== Exercise instructions ==
Write out the stretch of lines below that begins at the line with "Output of a DFT surrogate (not calculations)" and ends at the line with "- Cs4La3CeSe8 (#166): ML-r²SCAN+rVV10", including both, exactly as given and nothing more.

───

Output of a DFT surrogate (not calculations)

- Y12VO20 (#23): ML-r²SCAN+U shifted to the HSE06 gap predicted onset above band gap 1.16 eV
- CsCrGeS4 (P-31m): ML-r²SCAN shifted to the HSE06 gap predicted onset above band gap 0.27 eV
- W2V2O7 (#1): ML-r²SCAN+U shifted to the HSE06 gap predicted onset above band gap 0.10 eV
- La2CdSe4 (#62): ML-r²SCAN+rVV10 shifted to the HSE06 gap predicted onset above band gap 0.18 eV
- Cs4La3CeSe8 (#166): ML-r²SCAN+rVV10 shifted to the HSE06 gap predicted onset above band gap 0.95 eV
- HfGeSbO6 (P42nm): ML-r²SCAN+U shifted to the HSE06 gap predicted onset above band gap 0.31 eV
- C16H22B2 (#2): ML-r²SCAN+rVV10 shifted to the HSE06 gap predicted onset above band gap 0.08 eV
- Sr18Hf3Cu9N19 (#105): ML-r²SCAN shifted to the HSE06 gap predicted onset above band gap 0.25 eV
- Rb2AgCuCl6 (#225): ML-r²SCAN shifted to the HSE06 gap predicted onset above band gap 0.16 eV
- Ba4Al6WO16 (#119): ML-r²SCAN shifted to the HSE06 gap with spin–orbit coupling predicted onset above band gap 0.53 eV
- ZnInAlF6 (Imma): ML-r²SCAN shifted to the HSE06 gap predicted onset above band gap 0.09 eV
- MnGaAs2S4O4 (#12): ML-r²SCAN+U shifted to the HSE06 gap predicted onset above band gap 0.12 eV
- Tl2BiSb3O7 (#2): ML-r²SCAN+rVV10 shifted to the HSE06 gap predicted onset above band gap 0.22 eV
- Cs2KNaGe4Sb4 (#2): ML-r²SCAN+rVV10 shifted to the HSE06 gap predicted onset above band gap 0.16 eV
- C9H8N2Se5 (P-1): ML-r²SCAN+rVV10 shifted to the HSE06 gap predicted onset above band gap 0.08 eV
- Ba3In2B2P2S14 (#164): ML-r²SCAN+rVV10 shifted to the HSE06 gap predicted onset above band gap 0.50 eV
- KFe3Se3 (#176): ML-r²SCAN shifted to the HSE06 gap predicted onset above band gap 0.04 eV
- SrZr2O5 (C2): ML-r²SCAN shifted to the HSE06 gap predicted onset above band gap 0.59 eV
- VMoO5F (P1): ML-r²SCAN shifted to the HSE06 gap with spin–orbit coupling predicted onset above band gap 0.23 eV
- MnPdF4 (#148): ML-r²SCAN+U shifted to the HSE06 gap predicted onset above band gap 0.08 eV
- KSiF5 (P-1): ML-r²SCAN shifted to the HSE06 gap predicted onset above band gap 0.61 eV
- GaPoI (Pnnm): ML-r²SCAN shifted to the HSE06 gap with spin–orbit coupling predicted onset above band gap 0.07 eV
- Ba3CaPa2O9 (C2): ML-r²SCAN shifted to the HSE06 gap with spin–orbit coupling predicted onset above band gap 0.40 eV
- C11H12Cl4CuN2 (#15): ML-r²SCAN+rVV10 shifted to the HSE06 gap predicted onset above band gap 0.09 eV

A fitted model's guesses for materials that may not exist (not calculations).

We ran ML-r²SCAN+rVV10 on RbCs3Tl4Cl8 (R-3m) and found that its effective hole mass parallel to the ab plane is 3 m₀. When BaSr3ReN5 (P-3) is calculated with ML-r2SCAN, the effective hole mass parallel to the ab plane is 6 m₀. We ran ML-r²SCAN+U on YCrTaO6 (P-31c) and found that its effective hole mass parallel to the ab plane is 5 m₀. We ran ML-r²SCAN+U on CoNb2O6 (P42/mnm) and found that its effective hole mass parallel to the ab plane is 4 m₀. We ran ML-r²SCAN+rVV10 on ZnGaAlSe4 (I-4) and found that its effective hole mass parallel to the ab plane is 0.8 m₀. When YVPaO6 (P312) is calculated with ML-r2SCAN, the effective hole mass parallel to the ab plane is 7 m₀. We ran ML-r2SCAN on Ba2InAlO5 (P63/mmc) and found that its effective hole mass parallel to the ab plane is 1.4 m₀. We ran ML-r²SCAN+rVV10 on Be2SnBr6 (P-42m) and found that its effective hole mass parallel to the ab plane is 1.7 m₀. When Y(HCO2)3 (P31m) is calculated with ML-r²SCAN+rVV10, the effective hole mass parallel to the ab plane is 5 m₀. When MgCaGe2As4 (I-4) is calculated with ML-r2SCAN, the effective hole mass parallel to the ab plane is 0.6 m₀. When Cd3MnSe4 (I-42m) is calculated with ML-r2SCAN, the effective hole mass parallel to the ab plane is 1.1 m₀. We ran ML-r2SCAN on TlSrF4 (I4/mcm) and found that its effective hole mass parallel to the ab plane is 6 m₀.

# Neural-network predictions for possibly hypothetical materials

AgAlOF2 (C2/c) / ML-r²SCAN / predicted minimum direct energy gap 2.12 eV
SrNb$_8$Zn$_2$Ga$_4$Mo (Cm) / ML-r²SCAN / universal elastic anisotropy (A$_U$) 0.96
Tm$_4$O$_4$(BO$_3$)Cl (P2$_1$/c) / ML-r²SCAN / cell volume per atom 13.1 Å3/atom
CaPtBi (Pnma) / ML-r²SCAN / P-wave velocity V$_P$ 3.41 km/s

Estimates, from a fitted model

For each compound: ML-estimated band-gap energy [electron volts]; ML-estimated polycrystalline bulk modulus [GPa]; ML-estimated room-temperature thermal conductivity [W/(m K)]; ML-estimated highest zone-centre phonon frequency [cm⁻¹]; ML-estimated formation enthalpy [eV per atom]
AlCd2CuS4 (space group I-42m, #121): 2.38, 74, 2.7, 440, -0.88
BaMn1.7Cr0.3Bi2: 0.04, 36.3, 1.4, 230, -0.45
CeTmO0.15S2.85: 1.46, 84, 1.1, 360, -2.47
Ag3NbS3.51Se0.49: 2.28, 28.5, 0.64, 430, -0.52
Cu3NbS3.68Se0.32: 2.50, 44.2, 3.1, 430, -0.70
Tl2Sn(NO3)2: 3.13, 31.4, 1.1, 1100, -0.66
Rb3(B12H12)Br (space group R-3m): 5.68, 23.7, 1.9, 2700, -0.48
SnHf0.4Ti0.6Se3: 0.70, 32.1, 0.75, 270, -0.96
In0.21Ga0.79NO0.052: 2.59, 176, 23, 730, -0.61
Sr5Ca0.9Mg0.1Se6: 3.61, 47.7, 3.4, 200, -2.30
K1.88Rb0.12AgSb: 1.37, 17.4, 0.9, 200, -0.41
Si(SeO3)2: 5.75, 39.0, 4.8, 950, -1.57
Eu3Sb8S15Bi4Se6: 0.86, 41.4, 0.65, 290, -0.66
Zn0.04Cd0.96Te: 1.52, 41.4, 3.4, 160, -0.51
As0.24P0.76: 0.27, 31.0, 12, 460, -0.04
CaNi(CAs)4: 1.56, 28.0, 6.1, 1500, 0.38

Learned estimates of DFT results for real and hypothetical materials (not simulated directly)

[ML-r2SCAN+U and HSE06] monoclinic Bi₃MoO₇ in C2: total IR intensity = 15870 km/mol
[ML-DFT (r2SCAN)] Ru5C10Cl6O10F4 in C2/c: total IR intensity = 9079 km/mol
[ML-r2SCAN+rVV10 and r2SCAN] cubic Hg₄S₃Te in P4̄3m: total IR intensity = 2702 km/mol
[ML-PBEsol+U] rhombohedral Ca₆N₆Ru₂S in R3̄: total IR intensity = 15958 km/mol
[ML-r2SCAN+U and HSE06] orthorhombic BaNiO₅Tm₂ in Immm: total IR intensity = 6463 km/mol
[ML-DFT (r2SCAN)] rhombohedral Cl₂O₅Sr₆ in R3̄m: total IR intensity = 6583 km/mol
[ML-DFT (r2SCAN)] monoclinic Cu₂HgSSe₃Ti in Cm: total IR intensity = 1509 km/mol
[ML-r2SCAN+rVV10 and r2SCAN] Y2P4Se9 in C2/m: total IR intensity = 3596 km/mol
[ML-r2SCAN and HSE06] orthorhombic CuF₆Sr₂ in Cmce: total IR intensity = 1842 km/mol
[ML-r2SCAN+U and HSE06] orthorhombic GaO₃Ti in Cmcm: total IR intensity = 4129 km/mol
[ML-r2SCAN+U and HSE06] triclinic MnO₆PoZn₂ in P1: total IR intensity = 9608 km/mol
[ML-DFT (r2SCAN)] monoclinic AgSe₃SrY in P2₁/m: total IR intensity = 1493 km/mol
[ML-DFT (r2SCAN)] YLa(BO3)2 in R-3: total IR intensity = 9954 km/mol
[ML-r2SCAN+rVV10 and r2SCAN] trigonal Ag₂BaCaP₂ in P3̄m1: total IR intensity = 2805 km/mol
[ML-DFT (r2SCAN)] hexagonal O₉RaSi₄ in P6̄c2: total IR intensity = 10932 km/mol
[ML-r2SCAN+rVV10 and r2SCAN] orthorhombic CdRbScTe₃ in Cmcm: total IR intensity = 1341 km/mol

───

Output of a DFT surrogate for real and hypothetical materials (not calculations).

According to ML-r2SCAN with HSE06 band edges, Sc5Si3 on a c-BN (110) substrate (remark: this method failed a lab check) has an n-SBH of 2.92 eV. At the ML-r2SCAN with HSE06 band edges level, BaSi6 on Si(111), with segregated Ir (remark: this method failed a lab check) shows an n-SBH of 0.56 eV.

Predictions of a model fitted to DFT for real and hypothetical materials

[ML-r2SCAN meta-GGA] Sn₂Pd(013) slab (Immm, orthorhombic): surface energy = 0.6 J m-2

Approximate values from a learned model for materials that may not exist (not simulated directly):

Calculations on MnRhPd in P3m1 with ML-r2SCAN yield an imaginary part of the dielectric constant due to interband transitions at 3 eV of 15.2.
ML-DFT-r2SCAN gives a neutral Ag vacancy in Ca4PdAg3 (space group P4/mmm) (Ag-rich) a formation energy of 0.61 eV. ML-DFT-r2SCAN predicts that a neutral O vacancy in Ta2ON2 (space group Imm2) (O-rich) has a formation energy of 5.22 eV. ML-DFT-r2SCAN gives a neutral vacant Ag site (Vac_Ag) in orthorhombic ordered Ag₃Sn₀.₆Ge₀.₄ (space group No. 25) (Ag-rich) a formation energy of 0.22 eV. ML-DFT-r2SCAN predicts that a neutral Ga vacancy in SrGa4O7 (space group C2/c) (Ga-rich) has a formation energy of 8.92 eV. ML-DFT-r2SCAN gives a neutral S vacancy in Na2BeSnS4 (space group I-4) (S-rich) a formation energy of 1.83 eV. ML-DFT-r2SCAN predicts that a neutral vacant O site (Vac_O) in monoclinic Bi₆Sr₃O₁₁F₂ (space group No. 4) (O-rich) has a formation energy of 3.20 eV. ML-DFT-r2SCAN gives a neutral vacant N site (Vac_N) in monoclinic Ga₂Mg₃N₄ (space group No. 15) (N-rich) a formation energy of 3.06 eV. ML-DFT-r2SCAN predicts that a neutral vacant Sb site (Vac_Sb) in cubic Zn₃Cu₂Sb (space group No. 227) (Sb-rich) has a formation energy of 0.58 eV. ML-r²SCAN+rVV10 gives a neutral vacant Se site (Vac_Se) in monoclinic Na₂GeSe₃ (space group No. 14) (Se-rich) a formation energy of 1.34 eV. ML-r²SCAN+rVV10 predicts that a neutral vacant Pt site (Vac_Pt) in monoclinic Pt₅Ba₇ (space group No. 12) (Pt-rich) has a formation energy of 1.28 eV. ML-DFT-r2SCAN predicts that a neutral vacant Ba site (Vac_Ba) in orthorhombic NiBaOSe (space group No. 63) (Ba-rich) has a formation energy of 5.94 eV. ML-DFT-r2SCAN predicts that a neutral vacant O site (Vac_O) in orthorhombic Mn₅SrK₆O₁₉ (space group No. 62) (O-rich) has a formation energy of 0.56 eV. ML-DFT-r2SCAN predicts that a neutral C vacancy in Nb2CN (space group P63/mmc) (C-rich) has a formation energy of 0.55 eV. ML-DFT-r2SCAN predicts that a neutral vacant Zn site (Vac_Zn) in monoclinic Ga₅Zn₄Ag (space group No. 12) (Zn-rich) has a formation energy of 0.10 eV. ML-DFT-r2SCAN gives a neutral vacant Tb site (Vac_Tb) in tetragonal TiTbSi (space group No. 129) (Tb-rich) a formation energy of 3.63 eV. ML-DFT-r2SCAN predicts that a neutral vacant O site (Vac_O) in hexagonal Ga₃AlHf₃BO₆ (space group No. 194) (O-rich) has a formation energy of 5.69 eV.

───

== Your response ==
Output of a DFT surrogate (not calculations)

- Y12VO20 (#23): ML-r²SCAN+U shifted to the HSE06 gap predicted onset above band gap 1.16 eV
- CsCrGeS4 (P-31m): ML-r²SCAN shifted to the HSE06 gap predicted onset above band gap 0.27 eV
- W2V2O7 (#1): ML-r²SCAN+U shifted to the HSE06 gap predicted onset above band gap 0.10 eV
- La2CdSe4 (#62): ML-r²SCAN+rVV10 shifted to the HSE06 gap predicted onset above band gap 0.18 eV
- Cs4La3CeSe8 (#166): ML-r²SCAN+rVV10 shifted to the HSE06 gap predicted onset above band gap 0.95 eV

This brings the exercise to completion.